WORK ITEM: With the first line as the start and the line containing "HSE06 run on CuPS" as the end, write out every line of the records exactly.

Stored items

PBEsol run on Al2CuAgS4 (space group #121) finished: atomic volume = 19.3 Å³ per atom
LC-ωPBE run on LaZnPS (space group R-3m) finished: calculated width of the largest electronic gap close to EF = 5.338 eV, calculated E_LUMO − E_HOMO = 5.338 eV
LDA run on NiSO4 (space group #63), neutral interstitial oxygen, supercell size: 48 atoms (remark: not the ground state) finished: total spin moment ms of the cell = 16 Bohr magnetons, maximum local spin moment = 1.606 Bohr magnetons
PET-OMat-S (machine-learned potential) run on ZnIrLa (space group #187) (remark: without LO-TO splitting) finished: highest-frequency Γ mode without LO–TO splitting = 215 cm^-1
sX-LDA run on AlGa2BAs4 (11-20) (space group #160), slab thickness = 7.7 Å finished: calculated band gap = 1.31 eV
HSE06 run on Zr5Te4 (space group #87), nitrogen replacing tellurium, substitution level 1/12 finished: substitution energy = 0.82 eV
rVV10 run on GaInSeTe (space group #186) finished: lowest zone-centre optic mode frequency (negative when imaginary) = 16.22 cm^-1
vdW-DF-cx run on FeIrO4 (space group I41md), Co substituting for Fe, 1 in 4 (remark: doubtful: it includes the strain energy of another functional's geometry) finished: substitution energy = 0.69 eV
LDA run on Pt4S2Se3Te3 (space group #8), two-dimensional structure, 1 monolayer (remark: doubtful) finished: VBM depth below vacuum = 4.46 eV
HSE06 run on InAg4 (0001) (space group #166), slab thickness = 11.7 Å finished: work function φ = 4.12 eV
HSE06 run on CuPS (010) (space group #62), slab thickness = 7.1 Å finished: calculated band gap = 0.20 eV
r2SCANh run on Si2CN4 (space group #7) finished: calculated width of the largest electronic gap close to EF = 5.720 eV, calculated E_LUMO − E_HOMO = 5.720 eV
BLYP run on Sn2Co2Cu (space group #51) (remark: doubtful: it includes the strain energy of another functional's geometry) finished: ΔHf = 0.24 eV atom⁻¹
PBEsol+D3(BJ) run on Cs2As3 (space group Fmmm), Pb substituting for As (site 2 of 2), 1 in 18 (remark: doubtful: the moment doesn't fit the electron count, so bands are partly filled on this k-mesh) finished: calculated E_LUMO − E_HOMO = 0.000 eV
rVV10 run on V2PtTe6 (space group #12), two-dimensional structure, 1 monolayer finished: cleaving energy = 0.52 J/m2
r2SCAN run on Pd2NbZr3 (space group #123) finished: ΔHf = -0.40 eV atom⁻¹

SOLUTION TO THIS EXERCISE:
PBEsol run on Al2CuAgS4 (space group #121) finished: atomic volume = 19.3 Å³ per atom
LC-ωPBE run on LaZnPS (space group R-3m) finished: calculated width of the largest electronic gap close to EF = 5.338 eV, calculated E_LUMO − E_HOMO = 5.338 eV
LDA run on NiSO4 (space group #63), neutral interstitial oxygen, supercell size: 48 atoms (remark: not the ground state) finished: total spin moment ms of the cell = 16 Bohr magnetons, maximum local spin moment = 1.606 Bohr magnetons
PET-OMat-S (machine-learned potential) run on ZnIrLa (space group #187) (remark: without LO-TO splitting) finished: highest-frequency Γ mode without LO–TO splitting = 215 cm^-1
sX-LDA run on AlGa2BAs4 (11-20) (space group #160), slab thickness = 7.7 Å finished: calculated band gap = 1.31 eV
HSE06 run on Zr5Te4 (space group #87), nitrogen replacing tellurium, substitution level 1/12 finished: substitution energy = 0.82 eV
rVV10 run on GaInSeTe (space group #186) finished: lowest zone-centre optic mode frequency (negative when imaginary) = 16.22 cm^-1
vdW-DF-cx run on FeIrO4 (space group I41md), Co substituting for Fe, 1 in 4 (remark: doubtful: it includes the strain energy of another functional's geometry) finished: substitution energy = 0.69 eV
LDA run on Pt4S2Se3Te3 (space group #8), two-dimensional structure, 1 monolayer (remark: doubtful) finished: VBM depth below vacuum = 4.46 eV
HSE06 run on InAg4 (0001) (space group #166), slab thickness = 11.7 Å finished: work function φ = 4.12 eV
HSE06 run on CuPS (010) (space group #62), slab thickness = 7.1 Å finished: calculated band gap = 0.20 eV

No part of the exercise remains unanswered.